_DIRECTIONS FOR THIS TASK_
Nothing below is to be printed except the lines between the line holding "Sn 13.404 -3.634 10.496" and the line holding "Si 10.011 -5.712 -0.044", inclusive, each exactly as it appears.
______________________________
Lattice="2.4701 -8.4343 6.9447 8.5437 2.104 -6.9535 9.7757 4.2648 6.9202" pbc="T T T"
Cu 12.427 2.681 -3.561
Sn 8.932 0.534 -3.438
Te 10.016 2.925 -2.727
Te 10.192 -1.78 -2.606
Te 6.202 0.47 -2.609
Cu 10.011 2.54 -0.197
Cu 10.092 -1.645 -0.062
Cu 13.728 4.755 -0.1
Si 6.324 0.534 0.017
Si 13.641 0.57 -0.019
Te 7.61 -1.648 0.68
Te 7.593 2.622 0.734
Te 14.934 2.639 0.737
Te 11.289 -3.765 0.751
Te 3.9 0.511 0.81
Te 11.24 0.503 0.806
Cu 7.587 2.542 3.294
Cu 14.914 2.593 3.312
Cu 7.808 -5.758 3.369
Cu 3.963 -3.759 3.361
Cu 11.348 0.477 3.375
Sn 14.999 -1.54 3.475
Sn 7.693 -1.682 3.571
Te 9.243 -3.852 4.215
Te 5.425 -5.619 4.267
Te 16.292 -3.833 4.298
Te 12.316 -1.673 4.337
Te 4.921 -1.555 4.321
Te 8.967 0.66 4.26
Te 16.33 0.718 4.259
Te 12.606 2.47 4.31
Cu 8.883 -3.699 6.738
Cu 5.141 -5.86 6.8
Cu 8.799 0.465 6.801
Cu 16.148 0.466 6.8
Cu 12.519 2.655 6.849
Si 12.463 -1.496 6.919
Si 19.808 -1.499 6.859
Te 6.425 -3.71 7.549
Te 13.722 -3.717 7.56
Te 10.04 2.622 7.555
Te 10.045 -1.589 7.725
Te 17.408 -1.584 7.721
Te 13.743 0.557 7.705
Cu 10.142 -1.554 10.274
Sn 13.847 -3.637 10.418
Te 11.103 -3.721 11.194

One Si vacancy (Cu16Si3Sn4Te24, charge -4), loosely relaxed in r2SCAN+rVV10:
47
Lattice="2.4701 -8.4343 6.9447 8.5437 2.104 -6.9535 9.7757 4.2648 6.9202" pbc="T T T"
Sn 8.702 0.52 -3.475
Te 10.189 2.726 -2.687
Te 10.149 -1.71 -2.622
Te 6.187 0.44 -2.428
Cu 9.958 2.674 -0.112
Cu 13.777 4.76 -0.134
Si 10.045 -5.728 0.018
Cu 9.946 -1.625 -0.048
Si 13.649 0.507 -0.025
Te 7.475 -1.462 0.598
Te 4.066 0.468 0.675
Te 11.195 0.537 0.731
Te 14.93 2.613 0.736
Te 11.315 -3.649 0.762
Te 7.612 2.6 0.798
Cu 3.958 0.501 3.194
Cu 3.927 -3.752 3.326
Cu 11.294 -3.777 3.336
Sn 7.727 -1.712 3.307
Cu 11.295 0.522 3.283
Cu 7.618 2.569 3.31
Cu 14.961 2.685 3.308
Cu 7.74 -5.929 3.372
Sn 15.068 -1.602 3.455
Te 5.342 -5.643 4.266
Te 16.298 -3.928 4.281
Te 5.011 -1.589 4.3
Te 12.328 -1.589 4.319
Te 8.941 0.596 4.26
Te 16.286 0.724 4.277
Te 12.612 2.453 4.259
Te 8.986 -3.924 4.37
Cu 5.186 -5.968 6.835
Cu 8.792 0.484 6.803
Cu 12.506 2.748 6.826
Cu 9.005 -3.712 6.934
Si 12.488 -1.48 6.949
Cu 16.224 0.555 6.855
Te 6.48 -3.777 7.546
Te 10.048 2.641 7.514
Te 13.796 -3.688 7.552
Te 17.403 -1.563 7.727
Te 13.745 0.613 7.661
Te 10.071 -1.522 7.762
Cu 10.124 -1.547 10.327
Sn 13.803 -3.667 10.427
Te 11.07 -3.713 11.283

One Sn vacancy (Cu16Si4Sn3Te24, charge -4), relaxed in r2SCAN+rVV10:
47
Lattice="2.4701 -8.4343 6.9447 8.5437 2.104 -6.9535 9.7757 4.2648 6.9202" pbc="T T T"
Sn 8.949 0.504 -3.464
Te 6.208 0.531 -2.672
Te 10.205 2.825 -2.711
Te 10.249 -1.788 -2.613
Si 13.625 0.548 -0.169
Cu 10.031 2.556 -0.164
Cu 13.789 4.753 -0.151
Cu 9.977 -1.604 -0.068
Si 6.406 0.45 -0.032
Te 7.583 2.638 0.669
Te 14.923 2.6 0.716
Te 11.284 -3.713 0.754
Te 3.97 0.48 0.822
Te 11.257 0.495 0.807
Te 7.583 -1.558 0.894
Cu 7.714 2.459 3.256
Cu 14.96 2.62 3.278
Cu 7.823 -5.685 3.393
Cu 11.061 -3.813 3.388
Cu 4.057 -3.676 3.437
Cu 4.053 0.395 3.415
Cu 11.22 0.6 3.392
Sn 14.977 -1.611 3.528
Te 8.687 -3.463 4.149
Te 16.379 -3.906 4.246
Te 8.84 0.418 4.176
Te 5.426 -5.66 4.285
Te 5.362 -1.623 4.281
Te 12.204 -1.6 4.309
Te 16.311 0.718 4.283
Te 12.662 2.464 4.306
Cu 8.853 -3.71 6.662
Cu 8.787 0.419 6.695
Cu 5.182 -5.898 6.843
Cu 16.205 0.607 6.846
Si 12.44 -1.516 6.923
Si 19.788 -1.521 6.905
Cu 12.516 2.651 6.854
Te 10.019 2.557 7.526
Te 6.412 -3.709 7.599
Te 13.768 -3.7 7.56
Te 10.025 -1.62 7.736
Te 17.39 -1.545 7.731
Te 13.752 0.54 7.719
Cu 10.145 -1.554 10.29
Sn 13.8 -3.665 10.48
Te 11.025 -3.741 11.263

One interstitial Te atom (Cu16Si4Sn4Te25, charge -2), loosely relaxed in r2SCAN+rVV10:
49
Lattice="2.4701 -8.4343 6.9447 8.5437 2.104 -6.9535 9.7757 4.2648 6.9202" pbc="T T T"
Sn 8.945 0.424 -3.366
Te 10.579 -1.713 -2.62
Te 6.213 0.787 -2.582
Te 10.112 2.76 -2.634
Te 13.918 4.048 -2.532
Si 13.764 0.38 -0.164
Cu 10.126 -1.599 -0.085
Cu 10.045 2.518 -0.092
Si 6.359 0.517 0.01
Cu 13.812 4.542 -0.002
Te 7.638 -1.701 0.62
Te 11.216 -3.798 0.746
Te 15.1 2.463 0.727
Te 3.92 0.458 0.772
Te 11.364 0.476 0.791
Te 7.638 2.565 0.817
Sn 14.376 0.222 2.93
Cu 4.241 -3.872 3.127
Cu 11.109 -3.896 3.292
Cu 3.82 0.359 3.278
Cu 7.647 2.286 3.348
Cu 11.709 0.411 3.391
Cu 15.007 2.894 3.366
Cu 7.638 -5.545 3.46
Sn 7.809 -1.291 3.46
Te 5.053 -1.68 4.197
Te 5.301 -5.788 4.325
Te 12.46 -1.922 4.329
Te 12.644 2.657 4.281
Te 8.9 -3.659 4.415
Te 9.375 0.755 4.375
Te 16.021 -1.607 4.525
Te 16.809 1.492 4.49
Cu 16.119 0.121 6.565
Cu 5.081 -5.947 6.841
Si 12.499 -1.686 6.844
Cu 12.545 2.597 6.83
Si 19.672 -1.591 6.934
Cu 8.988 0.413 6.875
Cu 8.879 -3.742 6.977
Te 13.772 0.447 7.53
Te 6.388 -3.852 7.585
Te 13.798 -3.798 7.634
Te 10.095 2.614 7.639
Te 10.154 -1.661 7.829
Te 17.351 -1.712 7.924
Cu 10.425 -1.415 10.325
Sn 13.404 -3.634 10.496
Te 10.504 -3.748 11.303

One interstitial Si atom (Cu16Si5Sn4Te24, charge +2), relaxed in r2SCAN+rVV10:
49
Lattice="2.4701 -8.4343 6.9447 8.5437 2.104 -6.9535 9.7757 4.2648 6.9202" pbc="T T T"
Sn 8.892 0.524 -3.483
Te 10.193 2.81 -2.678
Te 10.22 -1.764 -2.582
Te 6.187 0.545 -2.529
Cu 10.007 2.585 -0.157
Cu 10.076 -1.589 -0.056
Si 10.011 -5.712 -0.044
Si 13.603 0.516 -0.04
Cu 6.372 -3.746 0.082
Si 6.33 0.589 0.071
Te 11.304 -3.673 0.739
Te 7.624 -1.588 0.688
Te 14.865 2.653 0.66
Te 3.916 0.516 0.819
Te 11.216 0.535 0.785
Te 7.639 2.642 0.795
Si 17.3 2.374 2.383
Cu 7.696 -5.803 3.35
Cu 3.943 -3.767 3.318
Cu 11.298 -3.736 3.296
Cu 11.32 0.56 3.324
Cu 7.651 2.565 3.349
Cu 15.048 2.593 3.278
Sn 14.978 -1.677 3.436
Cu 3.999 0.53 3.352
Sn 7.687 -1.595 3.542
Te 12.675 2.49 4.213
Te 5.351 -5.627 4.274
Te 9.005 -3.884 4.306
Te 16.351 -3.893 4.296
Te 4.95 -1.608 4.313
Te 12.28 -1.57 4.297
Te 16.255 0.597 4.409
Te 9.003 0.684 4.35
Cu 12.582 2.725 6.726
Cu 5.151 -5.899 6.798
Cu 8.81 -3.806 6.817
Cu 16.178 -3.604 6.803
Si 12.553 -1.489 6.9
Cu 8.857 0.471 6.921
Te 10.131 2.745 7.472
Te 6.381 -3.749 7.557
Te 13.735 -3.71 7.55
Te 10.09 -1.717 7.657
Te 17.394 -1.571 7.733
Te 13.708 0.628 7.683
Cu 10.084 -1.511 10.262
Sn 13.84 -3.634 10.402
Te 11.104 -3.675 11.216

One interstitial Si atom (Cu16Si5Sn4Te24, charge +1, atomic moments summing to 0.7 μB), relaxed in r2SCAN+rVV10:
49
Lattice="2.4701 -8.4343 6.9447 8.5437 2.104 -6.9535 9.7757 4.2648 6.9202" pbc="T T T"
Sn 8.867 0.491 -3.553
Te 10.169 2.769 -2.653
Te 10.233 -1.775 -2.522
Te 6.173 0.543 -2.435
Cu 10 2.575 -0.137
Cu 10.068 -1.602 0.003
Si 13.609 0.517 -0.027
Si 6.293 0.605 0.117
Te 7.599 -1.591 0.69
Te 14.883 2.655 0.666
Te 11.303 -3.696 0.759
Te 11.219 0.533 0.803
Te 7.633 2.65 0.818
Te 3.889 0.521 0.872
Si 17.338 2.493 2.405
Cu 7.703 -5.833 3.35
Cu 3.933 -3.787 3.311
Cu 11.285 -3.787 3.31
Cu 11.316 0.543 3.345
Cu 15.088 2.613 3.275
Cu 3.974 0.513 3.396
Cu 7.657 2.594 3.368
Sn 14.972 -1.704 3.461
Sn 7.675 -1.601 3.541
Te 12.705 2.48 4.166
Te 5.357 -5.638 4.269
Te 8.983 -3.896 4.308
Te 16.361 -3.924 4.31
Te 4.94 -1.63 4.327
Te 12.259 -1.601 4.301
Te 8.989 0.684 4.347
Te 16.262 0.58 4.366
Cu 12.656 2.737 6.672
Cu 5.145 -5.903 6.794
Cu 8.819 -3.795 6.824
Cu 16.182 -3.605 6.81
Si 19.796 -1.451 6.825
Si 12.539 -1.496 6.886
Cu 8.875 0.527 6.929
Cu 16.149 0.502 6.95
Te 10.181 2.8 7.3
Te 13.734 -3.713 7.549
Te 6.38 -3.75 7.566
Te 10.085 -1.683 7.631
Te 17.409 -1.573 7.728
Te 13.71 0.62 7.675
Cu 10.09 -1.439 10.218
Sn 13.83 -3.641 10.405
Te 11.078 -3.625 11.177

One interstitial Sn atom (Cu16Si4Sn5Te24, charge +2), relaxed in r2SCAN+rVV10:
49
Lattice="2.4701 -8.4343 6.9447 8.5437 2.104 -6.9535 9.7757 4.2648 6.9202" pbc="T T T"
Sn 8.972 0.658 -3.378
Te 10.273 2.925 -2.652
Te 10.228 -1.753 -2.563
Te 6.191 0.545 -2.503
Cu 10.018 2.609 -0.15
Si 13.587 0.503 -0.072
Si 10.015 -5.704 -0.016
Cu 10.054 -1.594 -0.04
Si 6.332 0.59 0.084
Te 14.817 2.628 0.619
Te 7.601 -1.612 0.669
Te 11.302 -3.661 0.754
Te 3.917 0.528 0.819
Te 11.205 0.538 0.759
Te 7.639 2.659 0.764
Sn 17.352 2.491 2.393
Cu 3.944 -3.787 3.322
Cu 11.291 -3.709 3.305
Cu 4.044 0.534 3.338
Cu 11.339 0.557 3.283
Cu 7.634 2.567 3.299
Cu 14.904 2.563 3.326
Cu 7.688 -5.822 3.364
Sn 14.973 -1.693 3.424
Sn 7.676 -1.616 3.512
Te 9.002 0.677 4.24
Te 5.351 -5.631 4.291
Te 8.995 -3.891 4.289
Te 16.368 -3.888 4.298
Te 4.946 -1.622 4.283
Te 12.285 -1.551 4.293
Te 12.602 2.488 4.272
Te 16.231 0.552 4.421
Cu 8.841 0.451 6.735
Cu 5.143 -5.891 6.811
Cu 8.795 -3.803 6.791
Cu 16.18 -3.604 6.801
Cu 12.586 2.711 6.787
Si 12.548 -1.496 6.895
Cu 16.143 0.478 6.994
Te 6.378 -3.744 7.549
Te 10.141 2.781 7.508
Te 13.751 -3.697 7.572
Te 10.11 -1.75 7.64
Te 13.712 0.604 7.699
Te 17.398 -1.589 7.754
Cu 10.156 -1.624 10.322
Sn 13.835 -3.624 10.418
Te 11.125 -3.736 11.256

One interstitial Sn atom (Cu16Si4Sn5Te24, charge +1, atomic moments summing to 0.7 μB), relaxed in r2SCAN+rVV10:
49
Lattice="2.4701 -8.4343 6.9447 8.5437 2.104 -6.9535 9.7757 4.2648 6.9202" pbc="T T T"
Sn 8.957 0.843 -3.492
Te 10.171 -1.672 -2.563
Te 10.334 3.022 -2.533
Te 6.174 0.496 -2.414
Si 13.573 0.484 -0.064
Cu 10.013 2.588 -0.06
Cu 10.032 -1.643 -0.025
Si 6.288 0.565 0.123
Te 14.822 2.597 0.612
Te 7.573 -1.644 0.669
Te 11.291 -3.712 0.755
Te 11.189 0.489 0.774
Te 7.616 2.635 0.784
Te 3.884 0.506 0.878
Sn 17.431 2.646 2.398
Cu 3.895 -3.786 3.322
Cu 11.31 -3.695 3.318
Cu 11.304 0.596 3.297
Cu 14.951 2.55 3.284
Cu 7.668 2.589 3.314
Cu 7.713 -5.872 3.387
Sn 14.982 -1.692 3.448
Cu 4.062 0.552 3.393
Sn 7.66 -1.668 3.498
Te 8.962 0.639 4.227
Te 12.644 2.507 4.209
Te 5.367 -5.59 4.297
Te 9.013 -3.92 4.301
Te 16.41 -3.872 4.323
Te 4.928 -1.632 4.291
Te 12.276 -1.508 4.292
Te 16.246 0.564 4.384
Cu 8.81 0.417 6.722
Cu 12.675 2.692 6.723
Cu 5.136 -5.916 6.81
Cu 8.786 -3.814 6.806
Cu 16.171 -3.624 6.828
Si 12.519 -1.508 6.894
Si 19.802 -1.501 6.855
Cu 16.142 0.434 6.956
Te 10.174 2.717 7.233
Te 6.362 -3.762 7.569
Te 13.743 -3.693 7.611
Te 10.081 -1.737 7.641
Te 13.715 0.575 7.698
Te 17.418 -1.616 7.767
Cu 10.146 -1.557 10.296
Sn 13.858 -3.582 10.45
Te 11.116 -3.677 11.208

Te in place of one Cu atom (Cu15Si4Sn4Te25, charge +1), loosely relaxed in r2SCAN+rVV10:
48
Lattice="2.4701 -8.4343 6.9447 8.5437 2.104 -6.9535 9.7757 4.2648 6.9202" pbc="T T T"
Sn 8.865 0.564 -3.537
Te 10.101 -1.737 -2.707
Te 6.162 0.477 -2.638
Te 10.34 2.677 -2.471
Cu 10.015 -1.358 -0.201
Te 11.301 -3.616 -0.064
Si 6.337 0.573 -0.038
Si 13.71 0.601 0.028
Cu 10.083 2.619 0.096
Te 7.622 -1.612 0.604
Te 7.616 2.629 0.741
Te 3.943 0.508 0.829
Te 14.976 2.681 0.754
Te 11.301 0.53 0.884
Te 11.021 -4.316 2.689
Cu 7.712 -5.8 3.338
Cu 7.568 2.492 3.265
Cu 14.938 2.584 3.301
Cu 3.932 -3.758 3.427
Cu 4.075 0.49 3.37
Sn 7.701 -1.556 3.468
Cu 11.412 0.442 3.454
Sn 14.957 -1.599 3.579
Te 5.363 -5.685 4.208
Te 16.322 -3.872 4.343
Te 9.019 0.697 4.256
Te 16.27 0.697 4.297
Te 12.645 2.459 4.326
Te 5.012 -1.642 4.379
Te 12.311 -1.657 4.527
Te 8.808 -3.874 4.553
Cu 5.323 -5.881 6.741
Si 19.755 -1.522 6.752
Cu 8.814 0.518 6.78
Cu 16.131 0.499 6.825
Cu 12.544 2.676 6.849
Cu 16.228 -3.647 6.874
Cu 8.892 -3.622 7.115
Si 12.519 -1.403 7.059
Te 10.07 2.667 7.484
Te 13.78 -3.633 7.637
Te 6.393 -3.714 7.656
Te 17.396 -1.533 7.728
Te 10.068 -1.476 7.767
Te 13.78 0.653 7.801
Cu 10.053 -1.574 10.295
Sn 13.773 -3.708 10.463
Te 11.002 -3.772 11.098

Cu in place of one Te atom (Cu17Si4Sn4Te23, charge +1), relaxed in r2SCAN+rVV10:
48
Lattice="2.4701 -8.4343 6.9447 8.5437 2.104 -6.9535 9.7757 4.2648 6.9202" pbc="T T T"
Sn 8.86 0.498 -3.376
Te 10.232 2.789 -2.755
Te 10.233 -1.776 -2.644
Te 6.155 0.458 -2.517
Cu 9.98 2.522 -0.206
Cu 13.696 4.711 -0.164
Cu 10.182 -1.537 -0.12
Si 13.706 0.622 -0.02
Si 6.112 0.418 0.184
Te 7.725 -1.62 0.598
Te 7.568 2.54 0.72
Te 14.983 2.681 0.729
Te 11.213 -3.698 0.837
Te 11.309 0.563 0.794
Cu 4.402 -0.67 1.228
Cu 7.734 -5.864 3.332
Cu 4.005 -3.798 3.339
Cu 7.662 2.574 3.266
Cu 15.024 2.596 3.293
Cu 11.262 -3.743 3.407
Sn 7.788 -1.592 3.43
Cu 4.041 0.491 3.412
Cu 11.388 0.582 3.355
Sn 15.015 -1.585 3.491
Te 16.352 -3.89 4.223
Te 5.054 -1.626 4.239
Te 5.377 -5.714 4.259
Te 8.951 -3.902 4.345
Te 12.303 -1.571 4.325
______________________________
_FINISHED TASK_
Sn 13.404 -3.634 10.496
Te 10.504 -3.748 11.303

One interstitial Si atom (Cu16Si5Sn4Te24, charge +2), relaxed in r2SCAN+rVV10:
49
Lattice="2.4701 -8.4343 6.9447 8.5437 2.104 -6.9535 9.7757 4.2648 6.9202" pbc="T T T"
Sn 8.892 0.524 -3.483
Te 10.193 2.81 -2.678
Te 10.22 -1.764 -2.582
Te 6.187 0.545 -2.529
Cu 10.007 2.585 -0.157
Cu 10.076 -1.589 -0.056
Si 10.011 -5.712 -0.044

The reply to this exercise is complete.